WHAT YOU SHOULD DO:
Please filter the data below down to the lines holding the string "geometry".

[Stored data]
-----

r²SCAN predicts that the (11-20) surface of Ti2Ta2Ru3Cu [R3m] (6.6 Å film) has a work function of 4.47 eV.
optB88-vdW gives In2Al2P3Sb [Cm] a density of states within about 0.4 eV of the Fermi level of 0.089 states/eV per atom.
vdW-DF3-opt2 gives an ultrathin sheet of SnGeSe3 [P-31m] (1-layer) a work function of 5.30 eV.
HSEsol gives the (1 0 0) MgPdGa surface [Pnma] (film 8.7 angstroms in thickness) (remark: doubtful: it includes the strain energy of another functional's geometry) a surface energy of 1.28 J/m².
HSE gives Ca-site Sb in cubic calcium metasilicate perovskite (site fraction 1/8) (remark: doubtful: the cell's symmetry or starting geometry may have kept it from a lower structure) a calculated widest gap near the Fermi level of 4.840 eV and a calculated gap between filled and empty levels of 0.475 eV.
HSE gives Zn-site Pb in zincblende zinc selenide (with 6.25% lead) a calculated widest gap near the Fermi level of 1.620 eV and a calculated gap between filled and empty levels of 1.620 eV. In the lab, ZnSe (F-43m) shows a band gap of 2.7 eV (p-type).
r2SCAN+D3(BJ) gives Sn4GeSSe9 [Cm] a hole mass (harmonic mean over directions) of 0.415 m_e.
r²SCAN predicts that a (110)-oriented film of Fr3Bi (≈10 Å thick, Fr → Na substitution at the outermost Fr sites) has a work function of 2.84 eV.
GGA-PBEsol predicts that the (1 0 0) FePtNi2 surface [I-4m2] (film 5.4 angstroms in thickness) has a magnetic moment of 1.24 μB per atom.
r2SCAN+D3(BJ)-ATM+SOC predicts that Ta2W3Mo2 [C2/m] has a density of states within about 0.4 eV of the Fermi level of 0.513 states/eV per atom.
PBEsol+SOC gives a (001)-oriented film of Rh3Ni4 (parent-cubic {100} orientation, thickness of about 12 Å, with replacement of the outermost rhodium by cobalt) a density of states within about 0.2 eV of the Fermi level of 1.472 states/eV per atom, a largest spin moment on one atom of 1.903 μB and a largest orbital moment on one atom, in size of 0.091 μB.
DFT-LDA predicts that the (001) surface of ZrIn2 [I41/amd] (20.3 Å film) has a calculated band gap of 0.00 eV.
HSE06+D3 gives P-site Sb in PNF2 [Cmc2_1] (site fraction 1/8) (remark: doubtful: two programs disagree under rVV10) a lattice constant a of 8.629 Å and a lattice constant b of 5.381 Å.
GGA-PBEsol predicts that the (11-20) Ru5Ni2 surface [R-3m] (film 5.3 angstroms in thickness) has a surface energy of 3.00 J/m².
HSE predicts that Fe5Ni3B4 [Amm2] has a density of states within about 0.4 eV of the Fermi level of 0.323 states/eV per atom, a spin polarisation near the Fermi level of -33.20 % and a largest spin moment on one atom of 3.054 μB.
GGA-PBEsol gives the (0 1 0) Ni3AsS surface [Pmc2_1] (film 12.9 angstroms in thickness) a density of states within about 0.2 eV of the Fermi level of 0.734 states/eV per atom.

-----

TASK RESULT:
HSEsol gives the (1 0 0) MgPdGa surface [Pnma] (film 8.7 angstroms in thickness) (remark: doubtful: it includes the strain energy of another functional's geometry) a surface energy of 1.28 J/m².
HSE gives Ca-site Sb in cubic calcium metasilicate perovskite (site fraction 1/8) (remark: doubtful: the cell's symmetry or starting geometry may have kept it from a lower structure) a calculated widest gap near the Fermi level of 4.840 eV and a calculated gap between filled and empty levels of 0.475 eV.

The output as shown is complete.